● **ABOUT THIS TASK**
Go through the listing below and output exactly the line with "2.1 μΩ cm per % of sites", the line with "8.9 μΩ cm per % of sites", and each line between; omit the rest.

TASK MATERIAL: Begin

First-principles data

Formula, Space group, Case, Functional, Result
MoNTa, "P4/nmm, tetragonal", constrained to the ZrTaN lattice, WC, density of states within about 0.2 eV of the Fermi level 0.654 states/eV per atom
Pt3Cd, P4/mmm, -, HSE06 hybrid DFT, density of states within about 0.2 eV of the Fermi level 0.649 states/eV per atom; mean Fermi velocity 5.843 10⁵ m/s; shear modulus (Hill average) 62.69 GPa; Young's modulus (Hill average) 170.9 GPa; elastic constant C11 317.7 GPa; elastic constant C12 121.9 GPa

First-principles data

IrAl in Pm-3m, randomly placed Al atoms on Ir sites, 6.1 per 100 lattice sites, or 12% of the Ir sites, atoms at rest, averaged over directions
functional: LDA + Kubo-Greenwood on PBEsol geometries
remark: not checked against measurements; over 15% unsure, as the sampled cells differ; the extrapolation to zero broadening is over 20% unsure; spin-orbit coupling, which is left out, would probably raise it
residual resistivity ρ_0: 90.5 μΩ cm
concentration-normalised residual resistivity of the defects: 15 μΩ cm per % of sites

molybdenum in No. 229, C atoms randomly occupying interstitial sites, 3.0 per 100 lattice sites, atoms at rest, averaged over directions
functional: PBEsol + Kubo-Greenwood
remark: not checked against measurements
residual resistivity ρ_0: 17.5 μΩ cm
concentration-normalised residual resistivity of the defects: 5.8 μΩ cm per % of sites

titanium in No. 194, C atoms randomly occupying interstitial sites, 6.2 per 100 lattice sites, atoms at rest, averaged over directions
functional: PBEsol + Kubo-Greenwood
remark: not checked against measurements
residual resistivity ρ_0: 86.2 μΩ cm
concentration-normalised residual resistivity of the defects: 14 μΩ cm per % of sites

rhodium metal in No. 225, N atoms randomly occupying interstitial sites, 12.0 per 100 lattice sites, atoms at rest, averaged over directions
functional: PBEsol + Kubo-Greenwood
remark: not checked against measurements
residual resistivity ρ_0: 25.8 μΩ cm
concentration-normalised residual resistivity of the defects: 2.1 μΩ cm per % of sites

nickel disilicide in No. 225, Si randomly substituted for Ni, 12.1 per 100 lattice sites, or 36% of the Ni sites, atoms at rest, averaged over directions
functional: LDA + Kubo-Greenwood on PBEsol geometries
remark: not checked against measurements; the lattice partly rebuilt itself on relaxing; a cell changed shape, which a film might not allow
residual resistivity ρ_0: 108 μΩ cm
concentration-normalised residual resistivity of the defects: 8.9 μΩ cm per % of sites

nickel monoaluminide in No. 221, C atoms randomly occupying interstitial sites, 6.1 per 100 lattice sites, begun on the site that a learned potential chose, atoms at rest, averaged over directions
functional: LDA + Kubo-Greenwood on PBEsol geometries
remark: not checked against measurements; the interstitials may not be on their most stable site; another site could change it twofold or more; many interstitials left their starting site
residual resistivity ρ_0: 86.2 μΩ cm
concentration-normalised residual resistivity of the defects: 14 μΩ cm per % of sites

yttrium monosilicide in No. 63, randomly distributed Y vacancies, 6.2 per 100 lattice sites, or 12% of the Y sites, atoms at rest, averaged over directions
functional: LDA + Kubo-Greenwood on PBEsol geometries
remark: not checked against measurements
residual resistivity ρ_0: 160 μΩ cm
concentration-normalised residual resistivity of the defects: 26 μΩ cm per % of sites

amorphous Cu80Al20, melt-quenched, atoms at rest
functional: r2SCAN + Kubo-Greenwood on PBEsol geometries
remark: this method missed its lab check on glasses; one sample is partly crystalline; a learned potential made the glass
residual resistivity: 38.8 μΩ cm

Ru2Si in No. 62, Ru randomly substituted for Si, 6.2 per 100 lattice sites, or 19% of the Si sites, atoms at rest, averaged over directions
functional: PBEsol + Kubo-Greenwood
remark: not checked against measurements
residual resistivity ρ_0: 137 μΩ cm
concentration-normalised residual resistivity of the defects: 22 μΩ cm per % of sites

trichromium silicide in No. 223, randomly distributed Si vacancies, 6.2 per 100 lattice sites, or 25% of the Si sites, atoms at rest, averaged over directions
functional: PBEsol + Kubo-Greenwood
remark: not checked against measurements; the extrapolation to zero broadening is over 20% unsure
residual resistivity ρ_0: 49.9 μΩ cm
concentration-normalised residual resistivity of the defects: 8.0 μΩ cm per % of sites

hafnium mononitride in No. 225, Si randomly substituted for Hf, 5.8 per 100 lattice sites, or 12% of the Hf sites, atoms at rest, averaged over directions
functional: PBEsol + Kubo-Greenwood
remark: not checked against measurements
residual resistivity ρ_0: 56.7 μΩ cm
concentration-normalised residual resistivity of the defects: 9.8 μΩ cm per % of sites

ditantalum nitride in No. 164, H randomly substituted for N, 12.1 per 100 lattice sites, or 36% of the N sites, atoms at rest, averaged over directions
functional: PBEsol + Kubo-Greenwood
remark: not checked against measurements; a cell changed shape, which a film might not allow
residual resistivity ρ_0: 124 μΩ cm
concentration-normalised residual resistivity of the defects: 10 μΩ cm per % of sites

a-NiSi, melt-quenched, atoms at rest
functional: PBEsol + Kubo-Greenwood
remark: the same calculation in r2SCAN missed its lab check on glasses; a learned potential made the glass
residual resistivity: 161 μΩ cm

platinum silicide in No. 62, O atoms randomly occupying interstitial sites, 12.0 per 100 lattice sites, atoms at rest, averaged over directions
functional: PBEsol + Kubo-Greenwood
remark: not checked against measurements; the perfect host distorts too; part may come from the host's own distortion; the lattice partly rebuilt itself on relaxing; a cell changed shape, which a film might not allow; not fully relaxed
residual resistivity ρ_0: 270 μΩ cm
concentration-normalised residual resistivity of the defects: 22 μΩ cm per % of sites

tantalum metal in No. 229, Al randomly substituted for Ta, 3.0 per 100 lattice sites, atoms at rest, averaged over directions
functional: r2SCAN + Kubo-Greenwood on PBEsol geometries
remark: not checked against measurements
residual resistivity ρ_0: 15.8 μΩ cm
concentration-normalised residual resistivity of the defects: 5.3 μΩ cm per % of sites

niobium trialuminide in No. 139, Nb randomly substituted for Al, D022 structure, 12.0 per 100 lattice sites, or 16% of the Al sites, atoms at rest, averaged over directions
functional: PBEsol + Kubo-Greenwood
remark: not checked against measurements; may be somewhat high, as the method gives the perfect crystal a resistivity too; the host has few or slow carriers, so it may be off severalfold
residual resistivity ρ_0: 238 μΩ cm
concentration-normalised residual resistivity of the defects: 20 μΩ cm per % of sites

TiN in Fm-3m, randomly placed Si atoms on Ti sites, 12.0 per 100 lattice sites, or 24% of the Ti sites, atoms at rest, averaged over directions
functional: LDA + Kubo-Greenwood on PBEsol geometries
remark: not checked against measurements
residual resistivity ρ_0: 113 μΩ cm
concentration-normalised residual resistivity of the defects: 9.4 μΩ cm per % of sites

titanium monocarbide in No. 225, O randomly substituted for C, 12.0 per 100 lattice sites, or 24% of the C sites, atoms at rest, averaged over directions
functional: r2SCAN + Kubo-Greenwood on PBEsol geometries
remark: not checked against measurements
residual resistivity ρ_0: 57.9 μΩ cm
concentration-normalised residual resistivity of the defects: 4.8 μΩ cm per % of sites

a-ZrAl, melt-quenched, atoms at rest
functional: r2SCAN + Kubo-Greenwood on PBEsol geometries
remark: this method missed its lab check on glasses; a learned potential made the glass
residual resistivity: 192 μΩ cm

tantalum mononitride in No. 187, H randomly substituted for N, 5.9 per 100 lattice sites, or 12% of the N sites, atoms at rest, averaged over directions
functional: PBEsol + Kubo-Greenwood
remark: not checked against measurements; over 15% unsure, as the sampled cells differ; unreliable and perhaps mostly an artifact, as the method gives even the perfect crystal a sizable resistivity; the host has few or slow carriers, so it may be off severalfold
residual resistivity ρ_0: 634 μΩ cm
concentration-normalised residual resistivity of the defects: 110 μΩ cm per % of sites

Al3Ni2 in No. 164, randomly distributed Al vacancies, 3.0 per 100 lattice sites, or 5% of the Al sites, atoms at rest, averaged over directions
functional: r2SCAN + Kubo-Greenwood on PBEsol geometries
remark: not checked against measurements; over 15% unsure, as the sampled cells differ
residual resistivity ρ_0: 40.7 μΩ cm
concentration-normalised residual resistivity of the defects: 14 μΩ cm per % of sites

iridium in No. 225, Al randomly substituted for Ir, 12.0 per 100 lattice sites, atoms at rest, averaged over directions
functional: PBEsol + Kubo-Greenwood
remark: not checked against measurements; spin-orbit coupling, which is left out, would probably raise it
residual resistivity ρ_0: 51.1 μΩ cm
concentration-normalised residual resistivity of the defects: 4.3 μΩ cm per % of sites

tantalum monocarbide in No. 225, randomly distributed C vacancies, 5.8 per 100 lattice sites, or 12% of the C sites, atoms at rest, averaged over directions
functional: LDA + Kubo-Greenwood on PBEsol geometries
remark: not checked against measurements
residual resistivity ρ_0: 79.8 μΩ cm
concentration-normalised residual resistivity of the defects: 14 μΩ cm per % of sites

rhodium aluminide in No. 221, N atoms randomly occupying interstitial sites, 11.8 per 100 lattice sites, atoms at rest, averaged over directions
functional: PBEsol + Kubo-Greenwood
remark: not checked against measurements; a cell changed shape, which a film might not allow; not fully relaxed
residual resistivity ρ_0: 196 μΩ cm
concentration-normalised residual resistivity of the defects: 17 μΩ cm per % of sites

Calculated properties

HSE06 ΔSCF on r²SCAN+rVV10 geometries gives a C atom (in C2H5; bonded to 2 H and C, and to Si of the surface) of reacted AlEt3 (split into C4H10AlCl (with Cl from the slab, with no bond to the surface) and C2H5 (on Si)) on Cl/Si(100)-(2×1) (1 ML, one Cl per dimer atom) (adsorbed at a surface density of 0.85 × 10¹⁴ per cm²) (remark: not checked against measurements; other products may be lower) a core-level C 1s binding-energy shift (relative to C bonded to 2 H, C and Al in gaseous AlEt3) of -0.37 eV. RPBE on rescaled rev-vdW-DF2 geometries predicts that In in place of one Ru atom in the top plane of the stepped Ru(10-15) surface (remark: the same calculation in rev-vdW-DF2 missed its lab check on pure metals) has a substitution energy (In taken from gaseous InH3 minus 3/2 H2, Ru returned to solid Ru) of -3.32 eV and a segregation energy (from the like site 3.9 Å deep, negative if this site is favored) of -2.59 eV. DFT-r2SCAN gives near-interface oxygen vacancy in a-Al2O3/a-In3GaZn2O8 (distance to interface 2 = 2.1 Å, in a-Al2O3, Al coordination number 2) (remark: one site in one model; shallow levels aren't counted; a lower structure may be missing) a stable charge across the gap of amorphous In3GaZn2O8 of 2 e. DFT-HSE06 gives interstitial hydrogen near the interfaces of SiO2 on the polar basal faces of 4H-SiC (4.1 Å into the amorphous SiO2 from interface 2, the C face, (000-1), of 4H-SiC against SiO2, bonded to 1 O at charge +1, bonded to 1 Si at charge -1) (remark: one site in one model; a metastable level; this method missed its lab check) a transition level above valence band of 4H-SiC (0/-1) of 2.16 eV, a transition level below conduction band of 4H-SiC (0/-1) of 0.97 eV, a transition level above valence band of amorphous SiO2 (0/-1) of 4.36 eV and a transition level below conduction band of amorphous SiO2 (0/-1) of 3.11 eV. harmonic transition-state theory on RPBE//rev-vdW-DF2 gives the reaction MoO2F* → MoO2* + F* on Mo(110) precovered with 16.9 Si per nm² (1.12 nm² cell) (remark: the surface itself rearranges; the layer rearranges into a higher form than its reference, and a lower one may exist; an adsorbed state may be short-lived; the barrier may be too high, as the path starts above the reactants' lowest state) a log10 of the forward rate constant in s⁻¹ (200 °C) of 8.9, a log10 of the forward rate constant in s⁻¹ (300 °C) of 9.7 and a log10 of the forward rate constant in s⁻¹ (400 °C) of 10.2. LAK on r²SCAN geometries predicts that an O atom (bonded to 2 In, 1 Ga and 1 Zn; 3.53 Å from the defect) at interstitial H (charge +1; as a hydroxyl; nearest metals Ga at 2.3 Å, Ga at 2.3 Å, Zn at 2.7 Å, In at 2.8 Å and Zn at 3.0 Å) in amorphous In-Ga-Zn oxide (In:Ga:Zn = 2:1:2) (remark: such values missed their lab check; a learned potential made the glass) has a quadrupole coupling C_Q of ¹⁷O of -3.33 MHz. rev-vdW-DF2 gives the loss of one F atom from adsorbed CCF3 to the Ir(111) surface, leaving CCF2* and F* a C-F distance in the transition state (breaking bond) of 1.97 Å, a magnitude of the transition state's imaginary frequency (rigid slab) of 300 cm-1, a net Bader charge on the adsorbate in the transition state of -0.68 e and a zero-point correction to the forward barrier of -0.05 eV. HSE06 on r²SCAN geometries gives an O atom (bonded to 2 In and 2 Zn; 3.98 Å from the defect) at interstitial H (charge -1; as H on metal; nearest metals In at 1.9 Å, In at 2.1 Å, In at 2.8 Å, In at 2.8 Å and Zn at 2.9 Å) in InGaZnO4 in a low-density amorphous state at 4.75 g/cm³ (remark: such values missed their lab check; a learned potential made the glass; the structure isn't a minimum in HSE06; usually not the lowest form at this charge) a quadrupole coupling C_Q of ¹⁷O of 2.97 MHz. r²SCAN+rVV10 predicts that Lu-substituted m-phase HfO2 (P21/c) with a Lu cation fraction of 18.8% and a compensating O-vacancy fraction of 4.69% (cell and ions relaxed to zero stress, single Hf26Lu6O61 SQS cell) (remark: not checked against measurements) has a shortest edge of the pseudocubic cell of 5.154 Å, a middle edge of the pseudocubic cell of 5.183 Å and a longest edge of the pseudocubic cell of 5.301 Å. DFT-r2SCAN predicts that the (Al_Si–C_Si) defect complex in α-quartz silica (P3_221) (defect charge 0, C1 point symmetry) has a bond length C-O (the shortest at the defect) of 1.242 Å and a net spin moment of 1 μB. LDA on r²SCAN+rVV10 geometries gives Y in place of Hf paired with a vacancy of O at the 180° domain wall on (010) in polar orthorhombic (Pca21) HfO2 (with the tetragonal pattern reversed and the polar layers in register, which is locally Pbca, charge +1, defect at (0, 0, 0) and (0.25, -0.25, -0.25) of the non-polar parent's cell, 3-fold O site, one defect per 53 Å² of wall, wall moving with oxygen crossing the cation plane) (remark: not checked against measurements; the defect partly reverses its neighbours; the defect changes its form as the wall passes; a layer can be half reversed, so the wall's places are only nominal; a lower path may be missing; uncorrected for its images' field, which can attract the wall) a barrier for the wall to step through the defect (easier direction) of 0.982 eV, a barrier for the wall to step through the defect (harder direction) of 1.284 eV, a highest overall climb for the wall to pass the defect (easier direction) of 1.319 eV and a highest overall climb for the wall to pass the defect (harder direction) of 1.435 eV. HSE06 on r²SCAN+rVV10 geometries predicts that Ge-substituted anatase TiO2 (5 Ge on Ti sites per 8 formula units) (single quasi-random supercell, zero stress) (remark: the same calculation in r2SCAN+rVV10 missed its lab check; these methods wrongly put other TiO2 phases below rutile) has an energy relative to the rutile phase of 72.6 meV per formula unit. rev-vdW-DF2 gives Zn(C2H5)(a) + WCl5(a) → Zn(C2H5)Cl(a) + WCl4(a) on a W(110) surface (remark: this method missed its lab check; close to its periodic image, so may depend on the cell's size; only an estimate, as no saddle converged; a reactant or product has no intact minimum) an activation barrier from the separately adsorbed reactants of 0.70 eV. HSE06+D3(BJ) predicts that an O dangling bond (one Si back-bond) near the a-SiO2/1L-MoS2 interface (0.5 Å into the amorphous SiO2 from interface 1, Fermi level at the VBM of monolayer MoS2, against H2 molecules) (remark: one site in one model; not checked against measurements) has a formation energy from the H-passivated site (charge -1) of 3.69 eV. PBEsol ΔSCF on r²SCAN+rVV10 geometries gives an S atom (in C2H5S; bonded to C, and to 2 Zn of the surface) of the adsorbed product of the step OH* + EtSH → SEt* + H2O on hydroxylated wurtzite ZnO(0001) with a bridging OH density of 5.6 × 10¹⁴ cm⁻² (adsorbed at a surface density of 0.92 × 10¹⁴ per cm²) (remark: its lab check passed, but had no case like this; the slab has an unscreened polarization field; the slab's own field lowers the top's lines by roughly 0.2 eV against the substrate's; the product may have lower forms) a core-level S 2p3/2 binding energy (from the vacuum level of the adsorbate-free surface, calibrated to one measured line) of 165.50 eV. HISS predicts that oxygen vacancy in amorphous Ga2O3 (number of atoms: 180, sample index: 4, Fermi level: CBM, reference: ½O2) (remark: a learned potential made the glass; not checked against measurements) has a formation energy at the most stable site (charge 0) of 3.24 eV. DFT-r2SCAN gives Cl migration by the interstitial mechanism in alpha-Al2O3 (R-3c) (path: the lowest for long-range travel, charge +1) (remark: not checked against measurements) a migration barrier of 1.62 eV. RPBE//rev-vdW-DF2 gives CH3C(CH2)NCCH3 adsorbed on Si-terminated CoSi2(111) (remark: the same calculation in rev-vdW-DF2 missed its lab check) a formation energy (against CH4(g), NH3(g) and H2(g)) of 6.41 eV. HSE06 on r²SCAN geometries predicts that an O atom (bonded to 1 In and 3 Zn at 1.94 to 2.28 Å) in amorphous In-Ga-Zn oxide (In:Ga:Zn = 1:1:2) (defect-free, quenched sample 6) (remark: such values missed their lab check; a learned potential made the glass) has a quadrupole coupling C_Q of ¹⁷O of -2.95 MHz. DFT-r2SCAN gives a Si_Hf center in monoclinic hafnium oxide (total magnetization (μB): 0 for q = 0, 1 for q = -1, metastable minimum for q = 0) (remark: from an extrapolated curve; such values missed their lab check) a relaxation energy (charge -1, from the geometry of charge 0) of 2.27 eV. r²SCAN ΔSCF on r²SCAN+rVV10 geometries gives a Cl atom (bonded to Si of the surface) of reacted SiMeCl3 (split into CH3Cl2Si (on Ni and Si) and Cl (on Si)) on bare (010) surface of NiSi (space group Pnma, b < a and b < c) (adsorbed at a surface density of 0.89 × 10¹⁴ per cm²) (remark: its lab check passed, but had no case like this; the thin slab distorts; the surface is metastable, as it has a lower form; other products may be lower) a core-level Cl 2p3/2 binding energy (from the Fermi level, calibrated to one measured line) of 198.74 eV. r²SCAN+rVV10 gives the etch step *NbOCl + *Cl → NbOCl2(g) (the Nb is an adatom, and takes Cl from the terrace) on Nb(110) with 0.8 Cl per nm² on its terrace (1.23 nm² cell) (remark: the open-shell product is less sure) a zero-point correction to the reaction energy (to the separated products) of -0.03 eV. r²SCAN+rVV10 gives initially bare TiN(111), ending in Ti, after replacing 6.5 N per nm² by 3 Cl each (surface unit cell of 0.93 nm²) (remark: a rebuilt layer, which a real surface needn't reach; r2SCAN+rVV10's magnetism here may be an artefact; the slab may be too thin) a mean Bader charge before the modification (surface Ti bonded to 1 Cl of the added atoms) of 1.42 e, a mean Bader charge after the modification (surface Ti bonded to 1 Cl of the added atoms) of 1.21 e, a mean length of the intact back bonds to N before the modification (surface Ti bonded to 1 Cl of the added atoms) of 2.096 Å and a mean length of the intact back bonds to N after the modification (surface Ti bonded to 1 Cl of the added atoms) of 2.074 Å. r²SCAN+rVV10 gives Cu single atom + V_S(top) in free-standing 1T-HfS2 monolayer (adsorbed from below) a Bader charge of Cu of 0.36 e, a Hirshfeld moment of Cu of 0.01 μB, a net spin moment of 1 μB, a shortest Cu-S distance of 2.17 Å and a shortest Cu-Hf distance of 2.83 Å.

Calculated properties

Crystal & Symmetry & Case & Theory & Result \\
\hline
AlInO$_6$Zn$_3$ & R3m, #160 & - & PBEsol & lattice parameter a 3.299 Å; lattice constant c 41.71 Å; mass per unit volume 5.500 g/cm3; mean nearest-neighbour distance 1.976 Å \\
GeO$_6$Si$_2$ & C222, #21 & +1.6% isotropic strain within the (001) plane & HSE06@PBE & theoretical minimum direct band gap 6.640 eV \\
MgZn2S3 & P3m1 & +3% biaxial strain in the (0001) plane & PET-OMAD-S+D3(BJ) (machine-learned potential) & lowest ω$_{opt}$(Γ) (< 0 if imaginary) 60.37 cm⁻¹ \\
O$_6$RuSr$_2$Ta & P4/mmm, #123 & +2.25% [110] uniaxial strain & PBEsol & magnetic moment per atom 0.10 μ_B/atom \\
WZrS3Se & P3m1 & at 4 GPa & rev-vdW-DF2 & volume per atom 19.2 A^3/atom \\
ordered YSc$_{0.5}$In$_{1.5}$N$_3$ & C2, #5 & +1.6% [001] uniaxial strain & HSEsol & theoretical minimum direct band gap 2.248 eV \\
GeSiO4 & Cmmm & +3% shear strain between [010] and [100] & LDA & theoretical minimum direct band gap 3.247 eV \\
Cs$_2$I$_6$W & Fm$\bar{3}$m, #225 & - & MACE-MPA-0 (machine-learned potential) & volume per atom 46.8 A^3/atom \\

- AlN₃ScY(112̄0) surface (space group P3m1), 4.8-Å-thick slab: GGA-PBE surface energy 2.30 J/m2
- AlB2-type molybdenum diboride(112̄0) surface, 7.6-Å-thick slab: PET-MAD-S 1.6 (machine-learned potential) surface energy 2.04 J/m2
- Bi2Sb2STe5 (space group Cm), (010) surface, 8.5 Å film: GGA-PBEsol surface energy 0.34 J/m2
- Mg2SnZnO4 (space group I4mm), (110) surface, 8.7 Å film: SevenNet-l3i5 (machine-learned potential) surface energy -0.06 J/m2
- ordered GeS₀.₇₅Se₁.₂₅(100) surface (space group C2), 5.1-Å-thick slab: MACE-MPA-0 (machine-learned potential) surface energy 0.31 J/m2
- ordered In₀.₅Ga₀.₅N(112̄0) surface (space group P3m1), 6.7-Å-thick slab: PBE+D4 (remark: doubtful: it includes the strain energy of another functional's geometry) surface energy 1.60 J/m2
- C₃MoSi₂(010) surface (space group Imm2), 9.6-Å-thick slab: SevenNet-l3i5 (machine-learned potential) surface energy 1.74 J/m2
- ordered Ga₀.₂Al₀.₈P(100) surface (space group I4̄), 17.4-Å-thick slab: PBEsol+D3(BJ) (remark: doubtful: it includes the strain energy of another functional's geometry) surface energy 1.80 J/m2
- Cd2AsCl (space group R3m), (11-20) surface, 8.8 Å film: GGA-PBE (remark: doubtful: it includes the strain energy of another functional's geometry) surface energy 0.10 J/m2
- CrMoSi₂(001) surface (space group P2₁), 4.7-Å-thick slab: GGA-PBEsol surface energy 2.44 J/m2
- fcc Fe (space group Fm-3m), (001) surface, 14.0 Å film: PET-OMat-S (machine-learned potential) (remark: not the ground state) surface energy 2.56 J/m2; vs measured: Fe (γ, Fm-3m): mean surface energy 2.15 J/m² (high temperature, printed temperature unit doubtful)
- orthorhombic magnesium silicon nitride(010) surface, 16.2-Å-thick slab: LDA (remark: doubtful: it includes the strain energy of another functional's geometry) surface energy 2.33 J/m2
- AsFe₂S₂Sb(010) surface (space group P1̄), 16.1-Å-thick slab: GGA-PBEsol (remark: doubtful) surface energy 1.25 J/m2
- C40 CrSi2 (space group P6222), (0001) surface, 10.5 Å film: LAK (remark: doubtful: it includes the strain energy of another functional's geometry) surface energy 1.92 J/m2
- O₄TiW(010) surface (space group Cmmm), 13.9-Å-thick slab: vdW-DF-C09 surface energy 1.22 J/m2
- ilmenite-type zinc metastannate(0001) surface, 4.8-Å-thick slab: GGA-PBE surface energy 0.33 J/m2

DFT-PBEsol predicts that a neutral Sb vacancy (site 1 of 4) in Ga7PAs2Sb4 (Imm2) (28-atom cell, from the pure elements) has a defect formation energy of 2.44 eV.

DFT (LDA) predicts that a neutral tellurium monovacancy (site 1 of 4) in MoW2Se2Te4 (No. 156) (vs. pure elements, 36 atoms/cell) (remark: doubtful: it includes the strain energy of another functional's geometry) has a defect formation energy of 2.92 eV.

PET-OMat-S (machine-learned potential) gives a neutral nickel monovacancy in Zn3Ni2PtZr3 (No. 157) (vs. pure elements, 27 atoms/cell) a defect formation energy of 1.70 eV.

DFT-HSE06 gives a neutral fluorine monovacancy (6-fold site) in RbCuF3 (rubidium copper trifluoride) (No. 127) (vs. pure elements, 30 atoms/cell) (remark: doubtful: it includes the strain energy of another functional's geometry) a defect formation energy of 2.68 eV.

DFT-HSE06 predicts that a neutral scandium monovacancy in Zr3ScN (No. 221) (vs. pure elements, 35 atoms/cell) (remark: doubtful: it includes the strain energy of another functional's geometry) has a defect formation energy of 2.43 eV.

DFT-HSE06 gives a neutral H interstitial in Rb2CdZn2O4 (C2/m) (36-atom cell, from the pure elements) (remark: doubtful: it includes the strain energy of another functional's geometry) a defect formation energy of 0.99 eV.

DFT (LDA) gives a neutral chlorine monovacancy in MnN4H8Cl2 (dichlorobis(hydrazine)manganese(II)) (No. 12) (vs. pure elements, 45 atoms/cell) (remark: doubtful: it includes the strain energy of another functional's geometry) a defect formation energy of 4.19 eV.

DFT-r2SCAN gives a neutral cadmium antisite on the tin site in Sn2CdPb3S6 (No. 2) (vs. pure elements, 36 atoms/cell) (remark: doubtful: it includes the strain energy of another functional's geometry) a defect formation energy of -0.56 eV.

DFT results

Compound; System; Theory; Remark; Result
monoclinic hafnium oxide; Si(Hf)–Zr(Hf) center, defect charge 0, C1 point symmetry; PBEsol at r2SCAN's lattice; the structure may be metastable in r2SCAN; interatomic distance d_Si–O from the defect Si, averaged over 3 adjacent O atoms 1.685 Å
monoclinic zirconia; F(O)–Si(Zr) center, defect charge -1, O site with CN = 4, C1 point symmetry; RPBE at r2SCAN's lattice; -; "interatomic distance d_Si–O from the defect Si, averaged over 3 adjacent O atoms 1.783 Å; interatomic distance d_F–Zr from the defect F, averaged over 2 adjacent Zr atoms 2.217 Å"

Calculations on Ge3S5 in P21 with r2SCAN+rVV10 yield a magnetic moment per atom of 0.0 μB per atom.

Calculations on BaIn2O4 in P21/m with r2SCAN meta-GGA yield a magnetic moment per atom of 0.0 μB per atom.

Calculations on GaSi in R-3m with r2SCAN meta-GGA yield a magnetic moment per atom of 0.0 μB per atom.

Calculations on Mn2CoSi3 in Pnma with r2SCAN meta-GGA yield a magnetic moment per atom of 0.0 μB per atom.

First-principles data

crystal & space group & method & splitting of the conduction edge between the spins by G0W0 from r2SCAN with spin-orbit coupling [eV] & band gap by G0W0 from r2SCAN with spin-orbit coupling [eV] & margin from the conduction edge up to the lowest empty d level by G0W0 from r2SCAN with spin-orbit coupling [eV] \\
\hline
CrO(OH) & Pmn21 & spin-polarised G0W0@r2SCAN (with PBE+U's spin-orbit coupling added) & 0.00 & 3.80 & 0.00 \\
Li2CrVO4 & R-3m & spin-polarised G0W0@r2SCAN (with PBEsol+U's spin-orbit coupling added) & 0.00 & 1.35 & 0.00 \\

TASK MATERIAL: End

● **ANSWER SPACE**
concentration-normalised residual resistivity of the defects: 2.1 μΩ cm per % of sites

nickel disilicide in No. 225, Si randomly substituted for Ni, 12.1 per 100 lattice sites, or 36% of the Ni sites, atoms at rest, averaged over directions
functional: LDA + Kubo-Greenwood on PBEsol geometries
remark: not checked against measurements; the lattice partly rebuilt itself on relaxing; a cell changed shape, which a film might not allow
residual resistivity ρ_0: 108 μΩ cm
concentration-normalised residual resistivity of the defects: 8.9 μΩ cm per % of sites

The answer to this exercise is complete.